About this exercise
Write each line exactly, from the line that holds "tin(IV) chloride (#217), 7.2" through the final line of the material, and no other line.

The data
Estimates, from a fitted model

For each compound: ML-estimated bulk modulus [GPa]; ML-estimated polycrystalline shear modulus [GPa]; ML-estimated Young's modulus [GPa]; ML-estimated volume per atom [Å³]; ML-estimated thermal conductivity κ [W/(m K)]
Mn4Ta2C4N4O11, 84 37.6 94 12.39 2.29
ReCoFeIr intermetallic, 279 143 364 12.83 25.4
YbPtGa4 intermetallic, 95 40.9 110 18.06 23.2
ScWNi2Sn2 intermetallic, 135 71 178 17.62 5.7
CoBr3O2, 19.9 13.0 32.6 21.8 2.58
Fe2Ta2Ba4Cl2O17, 76 34.1 87 15.24 1.72
vanadium silicide VSi, 176 113 285 13.20 22.4
Mo2GeC, 237 104 271 12.93 25.9
Cu3N0.98O0.03S0.02, 114 41.3 107 13.73 4.92
Ba0.92Mn4As7.5Ge4.5, 49.8 29.6 74 21.7 2.16
Nb0.2Mo0.8 intermetallic, 245 111 295 15.94 120
tin(IV) chloride (#217), 7.2 4.10 10.6 32.5 1.15
LaMn2 intermetallic, 55 24.3 62 20.3 3.41
PTe, 25.8 15.9 40.6 26.3 2.81
Ir0.29Rh0.71, 294 175 426 13.86 142
F2, 4.01 3.52 8.9 15.15 2.33
aluminum monosulfide, 31.9 21.3 53 20.9 11.6
Pr4Te3O4, 74 30.6 79 22.3 2.96
GeHfS4, 43.8 24.5 61 21.8 2.11
CrFe4 (C2/m), 152 86 224 11.87 18.7
HoAsS4, 44.8 20.0 50 23.2 2.19
Tb3Rh2Ge4, 107 54 141 19.40 9.6
EuNi0.95Pd0.05Ge3, 80 45.9 116 18.72 19.0
Ca0.15Sr0.85La2Ta2N6, 145 88 221 15.10 2.38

Solved exercise
tin(IV) chloride (#217), 7.2 4.10 10.6 32.5 1.15
LaMn2 intermetallic, 55 24.3 62 20.3 3.41
PTe, 25.8 15.9 40.6 26.3 2.81
Ir0.29Rh0.71, 294 175 426 13.86 142
F2, 4.01 3.52 8.9 15.15 2.33
aluminum monosulfide, 31.9 21.3 53 20.9 11.6
Pr4Te3O4, 74 30.6 79 22.3 2.96
GeHfS4, 43.8 24.5 61 21.8 2.11
CrFe4 (C2/m), 152 86 224 11.87 18.7
HoAsS4, 44.8 20.0 50 23.2 2.19
Tb3Rh2Ge4, 107 54 141 19.40 9.6
EuNi0.95Pd0.05Ge3, 80 45.9 116 18.72 19.0
Ca0.15Sr0.85La2Ta2N6, 145 88 221 15.10 2.38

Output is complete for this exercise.